#### Task item:
Lines with "name" in them are to be located in the listing below and copied.

◆ ◆ ◆ ◆

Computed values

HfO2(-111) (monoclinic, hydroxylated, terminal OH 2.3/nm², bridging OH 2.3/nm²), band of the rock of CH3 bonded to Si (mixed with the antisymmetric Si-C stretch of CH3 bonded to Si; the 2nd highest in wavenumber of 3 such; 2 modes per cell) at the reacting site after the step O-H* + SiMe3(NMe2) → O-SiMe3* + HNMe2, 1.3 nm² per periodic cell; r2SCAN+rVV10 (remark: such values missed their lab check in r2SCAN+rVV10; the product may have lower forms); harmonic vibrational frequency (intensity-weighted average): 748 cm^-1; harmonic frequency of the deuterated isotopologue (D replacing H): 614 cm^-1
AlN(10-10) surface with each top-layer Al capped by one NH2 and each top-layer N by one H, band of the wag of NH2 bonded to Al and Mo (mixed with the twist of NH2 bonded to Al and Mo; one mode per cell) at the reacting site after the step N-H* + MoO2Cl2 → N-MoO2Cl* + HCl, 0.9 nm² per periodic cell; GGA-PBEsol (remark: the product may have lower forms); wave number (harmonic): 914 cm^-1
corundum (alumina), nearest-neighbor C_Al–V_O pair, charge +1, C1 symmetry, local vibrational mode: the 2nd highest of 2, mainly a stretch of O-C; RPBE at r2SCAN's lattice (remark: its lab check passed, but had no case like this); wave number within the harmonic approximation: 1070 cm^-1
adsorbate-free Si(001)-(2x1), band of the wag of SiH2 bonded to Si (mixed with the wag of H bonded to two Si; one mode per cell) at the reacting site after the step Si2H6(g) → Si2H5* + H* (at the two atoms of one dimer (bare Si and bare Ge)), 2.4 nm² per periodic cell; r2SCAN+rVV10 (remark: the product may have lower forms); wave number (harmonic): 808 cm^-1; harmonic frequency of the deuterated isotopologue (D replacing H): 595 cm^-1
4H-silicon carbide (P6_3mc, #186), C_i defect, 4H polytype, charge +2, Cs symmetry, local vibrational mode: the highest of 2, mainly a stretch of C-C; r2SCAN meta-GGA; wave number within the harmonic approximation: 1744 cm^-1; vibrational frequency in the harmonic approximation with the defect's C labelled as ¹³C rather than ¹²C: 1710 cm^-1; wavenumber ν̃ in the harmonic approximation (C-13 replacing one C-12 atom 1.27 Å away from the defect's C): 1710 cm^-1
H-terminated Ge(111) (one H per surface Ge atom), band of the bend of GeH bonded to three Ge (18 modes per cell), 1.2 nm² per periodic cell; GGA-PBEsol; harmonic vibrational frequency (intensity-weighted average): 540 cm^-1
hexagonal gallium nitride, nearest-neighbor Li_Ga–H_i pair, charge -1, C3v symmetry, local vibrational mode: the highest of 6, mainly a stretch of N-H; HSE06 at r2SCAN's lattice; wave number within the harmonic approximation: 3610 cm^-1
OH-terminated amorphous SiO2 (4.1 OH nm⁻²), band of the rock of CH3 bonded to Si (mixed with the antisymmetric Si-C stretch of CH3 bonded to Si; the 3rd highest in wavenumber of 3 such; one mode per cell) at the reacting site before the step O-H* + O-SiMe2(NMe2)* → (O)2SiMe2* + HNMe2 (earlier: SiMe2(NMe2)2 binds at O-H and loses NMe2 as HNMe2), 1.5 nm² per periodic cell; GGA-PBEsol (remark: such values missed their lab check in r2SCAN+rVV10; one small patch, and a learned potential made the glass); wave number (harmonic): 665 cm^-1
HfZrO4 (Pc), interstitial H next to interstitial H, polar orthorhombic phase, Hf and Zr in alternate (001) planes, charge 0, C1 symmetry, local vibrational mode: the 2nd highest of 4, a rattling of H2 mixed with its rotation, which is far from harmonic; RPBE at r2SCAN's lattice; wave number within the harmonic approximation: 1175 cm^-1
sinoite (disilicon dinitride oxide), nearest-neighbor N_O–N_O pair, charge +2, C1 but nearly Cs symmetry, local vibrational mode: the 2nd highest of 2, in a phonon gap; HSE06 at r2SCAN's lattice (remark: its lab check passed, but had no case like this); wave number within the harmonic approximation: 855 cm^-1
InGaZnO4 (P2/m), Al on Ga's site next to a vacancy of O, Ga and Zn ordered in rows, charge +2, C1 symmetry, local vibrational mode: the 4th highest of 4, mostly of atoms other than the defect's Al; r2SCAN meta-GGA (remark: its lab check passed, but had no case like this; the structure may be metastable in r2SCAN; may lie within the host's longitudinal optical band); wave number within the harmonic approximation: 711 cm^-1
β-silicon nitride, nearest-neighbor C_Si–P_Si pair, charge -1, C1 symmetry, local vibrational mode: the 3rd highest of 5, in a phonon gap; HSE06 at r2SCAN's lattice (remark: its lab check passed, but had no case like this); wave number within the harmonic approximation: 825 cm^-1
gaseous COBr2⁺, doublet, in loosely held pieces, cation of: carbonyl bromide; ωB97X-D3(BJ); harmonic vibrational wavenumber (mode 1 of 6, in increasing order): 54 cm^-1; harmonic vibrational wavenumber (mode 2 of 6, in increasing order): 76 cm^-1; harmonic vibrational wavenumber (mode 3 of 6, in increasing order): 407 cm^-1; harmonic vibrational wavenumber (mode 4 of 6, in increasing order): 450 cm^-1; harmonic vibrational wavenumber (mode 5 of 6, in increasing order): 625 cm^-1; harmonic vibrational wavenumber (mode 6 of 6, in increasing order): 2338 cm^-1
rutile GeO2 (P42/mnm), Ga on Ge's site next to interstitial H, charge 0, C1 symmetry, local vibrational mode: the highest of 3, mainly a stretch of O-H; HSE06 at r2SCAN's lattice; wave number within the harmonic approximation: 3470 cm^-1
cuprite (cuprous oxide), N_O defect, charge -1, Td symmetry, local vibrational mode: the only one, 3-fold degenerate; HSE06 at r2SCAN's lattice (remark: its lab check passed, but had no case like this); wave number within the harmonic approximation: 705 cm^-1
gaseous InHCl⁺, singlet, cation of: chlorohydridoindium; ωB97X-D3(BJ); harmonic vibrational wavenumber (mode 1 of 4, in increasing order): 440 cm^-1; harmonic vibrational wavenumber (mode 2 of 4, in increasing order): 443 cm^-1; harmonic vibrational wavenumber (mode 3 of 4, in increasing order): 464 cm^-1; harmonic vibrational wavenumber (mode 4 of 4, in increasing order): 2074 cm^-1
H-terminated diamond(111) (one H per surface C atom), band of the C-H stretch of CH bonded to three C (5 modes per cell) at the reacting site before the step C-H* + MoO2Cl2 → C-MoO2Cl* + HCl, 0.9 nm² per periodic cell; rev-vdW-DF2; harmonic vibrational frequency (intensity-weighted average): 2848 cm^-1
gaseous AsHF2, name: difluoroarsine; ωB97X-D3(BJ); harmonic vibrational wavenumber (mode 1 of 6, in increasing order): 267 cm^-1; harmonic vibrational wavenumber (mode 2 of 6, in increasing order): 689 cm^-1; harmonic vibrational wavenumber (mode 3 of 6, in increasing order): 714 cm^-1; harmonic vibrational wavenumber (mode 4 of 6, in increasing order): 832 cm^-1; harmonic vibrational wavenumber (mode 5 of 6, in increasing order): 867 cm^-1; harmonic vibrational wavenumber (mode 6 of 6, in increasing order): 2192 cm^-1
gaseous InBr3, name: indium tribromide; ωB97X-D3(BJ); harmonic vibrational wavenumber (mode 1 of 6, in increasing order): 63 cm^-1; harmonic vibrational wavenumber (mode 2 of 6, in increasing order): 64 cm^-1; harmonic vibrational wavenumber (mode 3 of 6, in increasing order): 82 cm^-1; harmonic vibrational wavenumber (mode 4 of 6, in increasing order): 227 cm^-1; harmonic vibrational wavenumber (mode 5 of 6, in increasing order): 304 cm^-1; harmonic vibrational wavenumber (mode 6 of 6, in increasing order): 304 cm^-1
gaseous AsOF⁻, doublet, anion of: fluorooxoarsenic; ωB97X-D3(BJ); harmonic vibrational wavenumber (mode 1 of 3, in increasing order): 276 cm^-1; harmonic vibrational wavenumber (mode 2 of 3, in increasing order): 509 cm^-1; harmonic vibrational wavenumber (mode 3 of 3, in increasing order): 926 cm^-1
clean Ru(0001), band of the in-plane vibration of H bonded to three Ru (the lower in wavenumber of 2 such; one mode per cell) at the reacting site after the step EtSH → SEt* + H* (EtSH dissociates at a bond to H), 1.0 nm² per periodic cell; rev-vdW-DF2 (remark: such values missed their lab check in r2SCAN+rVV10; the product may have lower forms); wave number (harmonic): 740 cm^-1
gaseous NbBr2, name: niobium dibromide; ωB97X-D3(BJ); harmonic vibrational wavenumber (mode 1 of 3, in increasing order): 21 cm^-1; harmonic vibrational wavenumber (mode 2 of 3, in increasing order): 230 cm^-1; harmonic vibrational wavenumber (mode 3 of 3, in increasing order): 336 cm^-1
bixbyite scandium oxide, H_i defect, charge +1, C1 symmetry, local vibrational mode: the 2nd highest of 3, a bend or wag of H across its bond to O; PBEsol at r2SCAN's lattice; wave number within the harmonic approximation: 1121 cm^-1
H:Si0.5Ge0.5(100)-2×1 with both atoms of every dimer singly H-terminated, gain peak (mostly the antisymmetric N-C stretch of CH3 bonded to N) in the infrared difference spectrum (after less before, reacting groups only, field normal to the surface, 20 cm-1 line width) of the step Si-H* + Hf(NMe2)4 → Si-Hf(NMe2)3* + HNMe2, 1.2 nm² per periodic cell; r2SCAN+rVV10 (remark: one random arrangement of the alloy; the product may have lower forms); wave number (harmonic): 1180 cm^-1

◆ ◆ ◆ ◆

#### Response area:
gaseous AsHF2, name: difluoroarsine; ωB97X-D3(BJ); harmonic vibrational wavenumber (mode 1 of 6, in increasing order): 267 cm^-1; harmonic vibrational wavenumber (mode 2 of 6, in increasing order): 689 cm^-1; harmonic vibrational wavenumber (mode 3 of 6, in increasing order): 714 cm^-1; harmonic vibrational wavenumber (mode 4 of 6, in increasing order): 832 cm^-1; harmonic vibrational wavenumber (mode 5 of 6, in increasing order): 867 cm^-1; harmonic vibrational wavenumber (mode 6 of 6, in increasing order): 2192 cm^-1
gaseous InBr3, name: indium tribromide; ωB97X-D3(BJ); harmonic vibrational wavenumber (mode 1 of 6, in increasing order): 63 cm^-1; harmonic vibrational wavenumber (mode 2 of 6, in increasing order): 64 cm^-1; harmonic vibrational wavenumber (mode 3 of 6, in increasing order): 82 cm^-1; harmonic vibrational wavenumber (mode 4 of 6, in increasing order): 227 cm^-1; harmonic vibrational wavenumber (mode 5 of 6, in increasing order): 304 cm^-1; harmonic vibrational wavenumber (mode 6 of 6, in increasing order): 304 cm^-1
gaseous NbBr2, name: niobium dibromide; ωB97X-D3(BJ); harmonic vibrational wavenumber (mode 1 of 3, in increasing order): 21 cm^-1; harmonic vibrational wavenumber (mode 2 of 3, in increasing order): 230 cm^-1; harmonic vibrational wavenumber (mode 3 of 3, in increasing order): 336 cm^-1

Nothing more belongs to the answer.